# Assignment
Could you copy each line of the entries that contains "palladium"?

# Dataset extract

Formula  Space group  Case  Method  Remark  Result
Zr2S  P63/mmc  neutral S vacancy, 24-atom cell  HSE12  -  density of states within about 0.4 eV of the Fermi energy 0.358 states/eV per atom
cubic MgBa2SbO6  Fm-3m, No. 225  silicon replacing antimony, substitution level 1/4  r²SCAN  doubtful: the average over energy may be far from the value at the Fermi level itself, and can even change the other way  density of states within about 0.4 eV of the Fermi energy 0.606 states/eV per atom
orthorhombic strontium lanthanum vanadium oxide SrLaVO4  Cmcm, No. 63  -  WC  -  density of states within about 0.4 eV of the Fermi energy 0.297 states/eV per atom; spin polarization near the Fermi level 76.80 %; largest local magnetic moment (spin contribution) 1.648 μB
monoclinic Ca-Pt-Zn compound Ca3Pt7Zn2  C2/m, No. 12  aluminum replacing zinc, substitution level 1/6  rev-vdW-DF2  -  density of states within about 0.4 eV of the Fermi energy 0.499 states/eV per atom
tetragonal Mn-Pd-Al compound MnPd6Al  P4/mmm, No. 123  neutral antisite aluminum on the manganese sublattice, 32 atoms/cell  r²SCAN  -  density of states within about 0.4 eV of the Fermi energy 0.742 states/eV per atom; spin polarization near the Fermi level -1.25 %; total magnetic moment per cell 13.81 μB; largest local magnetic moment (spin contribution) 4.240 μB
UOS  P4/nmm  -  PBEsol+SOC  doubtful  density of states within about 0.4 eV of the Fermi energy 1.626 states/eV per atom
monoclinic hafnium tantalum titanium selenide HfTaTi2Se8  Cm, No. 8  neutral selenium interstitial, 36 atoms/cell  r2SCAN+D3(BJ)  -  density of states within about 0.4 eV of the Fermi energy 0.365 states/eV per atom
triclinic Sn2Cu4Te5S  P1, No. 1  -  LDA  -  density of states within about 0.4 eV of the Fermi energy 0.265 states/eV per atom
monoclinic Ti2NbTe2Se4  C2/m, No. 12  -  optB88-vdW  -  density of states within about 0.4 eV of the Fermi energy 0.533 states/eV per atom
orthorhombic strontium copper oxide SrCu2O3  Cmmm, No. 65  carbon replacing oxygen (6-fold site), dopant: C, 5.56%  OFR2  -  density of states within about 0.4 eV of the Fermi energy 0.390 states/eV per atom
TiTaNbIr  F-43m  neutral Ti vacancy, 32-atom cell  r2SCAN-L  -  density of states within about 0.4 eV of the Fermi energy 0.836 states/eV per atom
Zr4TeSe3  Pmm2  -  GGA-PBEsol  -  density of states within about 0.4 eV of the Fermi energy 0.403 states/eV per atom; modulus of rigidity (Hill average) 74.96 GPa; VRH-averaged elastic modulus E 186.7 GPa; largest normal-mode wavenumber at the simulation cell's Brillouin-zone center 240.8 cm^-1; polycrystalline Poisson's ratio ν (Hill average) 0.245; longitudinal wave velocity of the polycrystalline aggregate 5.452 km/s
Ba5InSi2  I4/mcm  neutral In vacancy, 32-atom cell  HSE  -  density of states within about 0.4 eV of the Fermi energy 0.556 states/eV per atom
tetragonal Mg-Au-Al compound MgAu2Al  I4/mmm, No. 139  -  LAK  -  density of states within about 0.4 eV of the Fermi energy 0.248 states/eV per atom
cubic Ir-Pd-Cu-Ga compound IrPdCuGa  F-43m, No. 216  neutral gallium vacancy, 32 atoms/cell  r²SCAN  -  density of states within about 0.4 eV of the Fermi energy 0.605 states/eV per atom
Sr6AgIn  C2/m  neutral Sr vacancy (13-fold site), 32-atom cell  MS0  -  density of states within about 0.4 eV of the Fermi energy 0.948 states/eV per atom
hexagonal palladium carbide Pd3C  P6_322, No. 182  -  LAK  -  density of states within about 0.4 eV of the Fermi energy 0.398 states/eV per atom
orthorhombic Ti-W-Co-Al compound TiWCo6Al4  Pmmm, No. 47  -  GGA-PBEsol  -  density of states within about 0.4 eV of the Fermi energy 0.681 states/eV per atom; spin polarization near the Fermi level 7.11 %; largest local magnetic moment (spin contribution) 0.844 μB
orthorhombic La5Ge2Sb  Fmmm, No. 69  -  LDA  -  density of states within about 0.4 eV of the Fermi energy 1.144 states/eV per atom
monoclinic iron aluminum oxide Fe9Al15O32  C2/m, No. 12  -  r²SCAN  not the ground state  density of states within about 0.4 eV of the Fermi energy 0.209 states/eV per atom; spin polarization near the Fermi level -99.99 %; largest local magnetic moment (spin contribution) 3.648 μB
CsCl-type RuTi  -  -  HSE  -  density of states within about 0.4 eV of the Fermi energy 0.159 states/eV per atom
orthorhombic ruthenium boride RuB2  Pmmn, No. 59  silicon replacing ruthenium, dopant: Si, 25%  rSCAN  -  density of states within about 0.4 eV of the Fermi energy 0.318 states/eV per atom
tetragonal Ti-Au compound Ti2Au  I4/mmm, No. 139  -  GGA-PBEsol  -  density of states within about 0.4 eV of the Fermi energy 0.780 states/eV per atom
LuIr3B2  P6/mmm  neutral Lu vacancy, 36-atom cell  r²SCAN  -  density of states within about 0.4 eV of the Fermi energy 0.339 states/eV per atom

* * *

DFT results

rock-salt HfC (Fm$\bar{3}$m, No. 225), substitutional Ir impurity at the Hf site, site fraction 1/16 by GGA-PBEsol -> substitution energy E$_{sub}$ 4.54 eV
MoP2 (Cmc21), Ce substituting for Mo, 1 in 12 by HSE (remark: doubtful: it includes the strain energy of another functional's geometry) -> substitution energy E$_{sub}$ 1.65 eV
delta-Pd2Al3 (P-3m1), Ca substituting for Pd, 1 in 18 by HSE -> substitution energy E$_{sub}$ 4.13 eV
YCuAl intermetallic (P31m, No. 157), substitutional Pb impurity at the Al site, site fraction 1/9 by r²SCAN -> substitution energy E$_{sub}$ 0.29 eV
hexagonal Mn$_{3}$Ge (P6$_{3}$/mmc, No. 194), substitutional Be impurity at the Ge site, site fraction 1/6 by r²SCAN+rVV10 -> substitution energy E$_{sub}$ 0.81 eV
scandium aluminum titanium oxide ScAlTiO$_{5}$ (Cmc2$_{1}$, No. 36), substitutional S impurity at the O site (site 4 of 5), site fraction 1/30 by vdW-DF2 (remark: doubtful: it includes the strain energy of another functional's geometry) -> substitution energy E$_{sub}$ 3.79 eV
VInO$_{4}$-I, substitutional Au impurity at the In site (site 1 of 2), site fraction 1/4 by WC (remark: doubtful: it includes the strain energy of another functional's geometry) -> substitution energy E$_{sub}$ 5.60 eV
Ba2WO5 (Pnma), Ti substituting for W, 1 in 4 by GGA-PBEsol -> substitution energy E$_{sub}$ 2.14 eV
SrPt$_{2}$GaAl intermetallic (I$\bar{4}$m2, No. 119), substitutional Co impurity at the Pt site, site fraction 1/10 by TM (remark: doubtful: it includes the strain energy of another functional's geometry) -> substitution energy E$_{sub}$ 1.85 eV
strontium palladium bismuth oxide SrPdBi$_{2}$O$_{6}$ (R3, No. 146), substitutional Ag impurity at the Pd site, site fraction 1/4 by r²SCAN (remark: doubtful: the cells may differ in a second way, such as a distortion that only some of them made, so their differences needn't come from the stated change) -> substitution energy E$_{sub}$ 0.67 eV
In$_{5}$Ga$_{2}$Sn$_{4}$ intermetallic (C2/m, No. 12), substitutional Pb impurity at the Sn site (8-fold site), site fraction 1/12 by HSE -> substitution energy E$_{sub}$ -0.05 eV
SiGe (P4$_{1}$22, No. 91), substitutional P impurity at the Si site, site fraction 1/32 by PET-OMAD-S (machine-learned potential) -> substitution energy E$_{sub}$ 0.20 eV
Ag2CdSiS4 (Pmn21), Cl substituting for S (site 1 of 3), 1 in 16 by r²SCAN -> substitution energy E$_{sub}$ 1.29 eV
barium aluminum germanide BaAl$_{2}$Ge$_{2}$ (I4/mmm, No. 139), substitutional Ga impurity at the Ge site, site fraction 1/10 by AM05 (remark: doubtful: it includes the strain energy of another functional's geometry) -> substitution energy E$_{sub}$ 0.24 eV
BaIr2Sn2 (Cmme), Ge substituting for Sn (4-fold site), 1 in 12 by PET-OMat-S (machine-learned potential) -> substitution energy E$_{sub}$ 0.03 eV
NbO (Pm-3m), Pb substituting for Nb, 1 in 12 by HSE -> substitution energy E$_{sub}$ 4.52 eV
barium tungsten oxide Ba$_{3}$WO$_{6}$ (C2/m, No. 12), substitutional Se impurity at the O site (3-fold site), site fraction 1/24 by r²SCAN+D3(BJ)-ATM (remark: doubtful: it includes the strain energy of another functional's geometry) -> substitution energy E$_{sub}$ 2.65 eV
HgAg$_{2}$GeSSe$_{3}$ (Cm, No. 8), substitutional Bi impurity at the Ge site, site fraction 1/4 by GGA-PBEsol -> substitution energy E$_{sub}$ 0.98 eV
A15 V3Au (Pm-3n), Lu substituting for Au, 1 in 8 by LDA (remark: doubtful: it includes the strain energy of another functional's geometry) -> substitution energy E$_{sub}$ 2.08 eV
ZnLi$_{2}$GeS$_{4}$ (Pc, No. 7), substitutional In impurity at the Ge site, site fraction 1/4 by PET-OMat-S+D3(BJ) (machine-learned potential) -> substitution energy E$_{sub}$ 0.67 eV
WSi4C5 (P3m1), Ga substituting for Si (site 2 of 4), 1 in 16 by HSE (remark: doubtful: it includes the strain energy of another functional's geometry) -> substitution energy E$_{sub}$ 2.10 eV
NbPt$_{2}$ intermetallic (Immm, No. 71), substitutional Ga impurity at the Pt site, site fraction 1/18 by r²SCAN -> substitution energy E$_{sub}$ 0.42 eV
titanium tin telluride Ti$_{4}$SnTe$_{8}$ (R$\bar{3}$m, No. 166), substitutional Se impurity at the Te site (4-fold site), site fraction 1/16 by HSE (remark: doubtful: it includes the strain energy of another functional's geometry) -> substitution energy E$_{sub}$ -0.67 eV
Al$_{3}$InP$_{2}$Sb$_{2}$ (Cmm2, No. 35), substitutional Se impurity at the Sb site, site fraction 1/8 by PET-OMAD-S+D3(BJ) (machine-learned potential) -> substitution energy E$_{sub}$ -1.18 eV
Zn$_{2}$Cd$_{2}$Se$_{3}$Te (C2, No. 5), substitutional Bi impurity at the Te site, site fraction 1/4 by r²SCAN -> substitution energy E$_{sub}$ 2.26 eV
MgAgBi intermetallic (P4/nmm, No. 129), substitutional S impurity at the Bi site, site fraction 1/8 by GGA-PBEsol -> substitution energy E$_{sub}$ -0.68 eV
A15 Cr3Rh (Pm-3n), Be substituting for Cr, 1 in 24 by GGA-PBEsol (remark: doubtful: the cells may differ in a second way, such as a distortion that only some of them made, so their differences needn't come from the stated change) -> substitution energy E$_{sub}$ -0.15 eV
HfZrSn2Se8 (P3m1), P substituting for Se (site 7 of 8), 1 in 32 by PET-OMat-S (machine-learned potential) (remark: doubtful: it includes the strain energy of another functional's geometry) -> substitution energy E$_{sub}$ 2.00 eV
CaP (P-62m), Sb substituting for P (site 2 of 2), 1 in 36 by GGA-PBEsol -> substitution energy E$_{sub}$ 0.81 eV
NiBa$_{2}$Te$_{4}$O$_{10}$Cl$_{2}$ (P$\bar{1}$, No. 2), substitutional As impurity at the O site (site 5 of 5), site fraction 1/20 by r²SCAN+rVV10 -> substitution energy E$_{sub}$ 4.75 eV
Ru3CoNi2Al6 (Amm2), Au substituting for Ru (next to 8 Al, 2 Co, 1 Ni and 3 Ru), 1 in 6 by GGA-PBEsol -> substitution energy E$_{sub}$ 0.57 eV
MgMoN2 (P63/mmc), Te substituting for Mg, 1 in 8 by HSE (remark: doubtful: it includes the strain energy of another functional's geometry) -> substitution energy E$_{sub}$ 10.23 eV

---

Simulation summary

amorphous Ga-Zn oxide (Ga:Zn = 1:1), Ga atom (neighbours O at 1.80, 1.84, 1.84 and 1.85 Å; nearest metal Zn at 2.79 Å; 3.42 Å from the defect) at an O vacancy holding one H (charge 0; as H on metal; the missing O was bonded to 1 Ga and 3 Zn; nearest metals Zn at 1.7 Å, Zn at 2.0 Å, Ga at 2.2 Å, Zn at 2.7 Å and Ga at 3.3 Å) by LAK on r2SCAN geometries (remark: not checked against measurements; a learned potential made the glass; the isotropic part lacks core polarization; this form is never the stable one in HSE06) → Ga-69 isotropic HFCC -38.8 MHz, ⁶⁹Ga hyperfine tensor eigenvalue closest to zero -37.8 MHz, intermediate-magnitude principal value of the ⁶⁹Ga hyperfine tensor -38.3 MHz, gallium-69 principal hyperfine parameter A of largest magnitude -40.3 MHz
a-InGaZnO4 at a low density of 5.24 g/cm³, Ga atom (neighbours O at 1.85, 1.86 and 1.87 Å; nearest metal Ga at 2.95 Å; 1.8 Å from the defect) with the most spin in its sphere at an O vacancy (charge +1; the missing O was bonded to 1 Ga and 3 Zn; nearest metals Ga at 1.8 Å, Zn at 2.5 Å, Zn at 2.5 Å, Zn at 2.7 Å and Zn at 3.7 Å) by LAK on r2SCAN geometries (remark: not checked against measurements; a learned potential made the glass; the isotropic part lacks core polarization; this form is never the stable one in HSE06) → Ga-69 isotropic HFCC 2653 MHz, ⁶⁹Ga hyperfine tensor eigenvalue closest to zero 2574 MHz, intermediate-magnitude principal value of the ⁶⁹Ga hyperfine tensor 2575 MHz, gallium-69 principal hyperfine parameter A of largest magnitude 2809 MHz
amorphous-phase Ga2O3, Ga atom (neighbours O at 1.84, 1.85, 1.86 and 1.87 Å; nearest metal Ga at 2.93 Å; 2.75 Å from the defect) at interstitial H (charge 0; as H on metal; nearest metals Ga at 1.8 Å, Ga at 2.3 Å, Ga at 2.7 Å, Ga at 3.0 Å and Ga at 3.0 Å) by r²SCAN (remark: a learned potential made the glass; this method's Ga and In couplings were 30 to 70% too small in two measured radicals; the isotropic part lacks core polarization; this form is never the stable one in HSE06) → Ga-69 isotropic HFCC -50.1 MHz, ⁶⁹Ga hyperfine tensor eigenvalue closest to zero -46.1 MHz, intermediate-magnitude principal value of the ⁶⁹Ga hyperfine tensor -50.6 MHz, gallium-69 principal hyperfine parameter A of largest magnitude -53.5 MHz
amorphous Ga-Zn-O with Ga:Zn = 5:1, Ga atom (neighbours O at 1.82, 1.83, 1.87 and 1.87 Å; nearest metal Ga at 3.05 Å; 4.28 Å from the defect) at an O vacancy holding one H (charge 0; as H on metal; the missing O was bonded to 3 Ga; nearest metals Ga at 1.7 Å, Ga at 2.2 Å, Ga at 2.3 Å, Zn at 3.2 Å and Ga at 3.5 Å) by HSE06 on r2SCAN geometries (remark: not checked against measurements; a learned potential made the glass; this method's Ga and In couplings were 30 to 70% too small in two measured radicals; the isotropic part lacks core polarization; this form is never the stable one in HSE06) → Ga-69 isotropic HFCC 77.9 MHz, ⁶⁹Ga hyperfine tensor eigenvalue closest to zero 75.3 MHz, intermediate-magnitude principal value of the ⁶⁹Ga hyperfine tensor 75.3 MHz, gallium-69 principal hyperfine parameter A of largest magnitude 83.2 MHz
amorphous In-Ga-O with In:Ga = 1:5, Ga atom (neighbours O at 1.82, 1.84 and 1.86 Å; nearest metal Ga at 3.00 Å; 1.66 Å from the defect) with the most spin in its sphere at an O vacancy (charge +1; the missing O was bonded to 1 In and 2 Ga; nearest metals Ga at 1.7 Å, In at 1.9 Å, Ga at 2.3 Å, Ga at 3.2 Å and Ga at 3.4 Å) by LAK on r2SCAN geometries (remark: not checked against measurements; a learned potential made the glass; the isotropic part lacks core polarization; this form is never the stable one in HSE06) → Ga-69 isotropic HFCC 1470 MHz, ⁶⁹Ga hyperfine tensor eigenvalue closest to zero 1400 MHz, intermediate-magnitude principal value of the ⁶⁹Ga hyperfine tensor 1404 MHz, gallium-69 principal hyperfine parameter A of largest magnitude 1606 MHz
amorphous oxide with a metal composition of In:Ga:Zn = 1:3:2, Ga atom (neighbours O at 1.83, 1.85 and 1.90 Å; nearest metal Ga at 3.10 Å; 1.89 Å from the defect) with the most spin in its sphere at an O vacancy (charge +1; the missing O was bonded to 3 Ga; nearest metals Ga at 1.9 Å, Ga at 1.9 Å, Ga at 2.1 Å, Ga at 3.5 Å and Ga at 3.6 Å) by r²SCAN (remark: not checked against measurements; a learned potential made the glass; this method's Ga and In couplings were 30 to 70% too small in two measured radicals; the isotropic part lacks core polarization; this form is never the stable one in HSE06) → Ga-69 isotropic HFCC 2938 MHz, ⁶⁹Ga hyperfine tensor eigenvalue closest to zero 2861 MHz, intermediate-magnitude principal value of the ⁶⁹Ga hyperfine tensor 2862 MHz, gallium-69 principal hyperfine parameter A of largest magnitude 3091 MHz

# Response
hexagonal palladium carbide Pd3C  P6_322, No. 182  -  LAK  -  density of states within about 0.4 eV of the Fermi energy 0.398 states/eV per atom
strontium palladium bismuth oxide SrPdBi$_{2}$O$_{6}$ (R3, No. 146), substitutional Ag impurity at the Pd site, site fraction 1/4 by r²SCAN (remark: doubtful: the cells may differ in a second way, such as a distortion that only some of them made, so their differences needn't come from the stated change) -> substitution energy E$_{sub}$ 0.67 eV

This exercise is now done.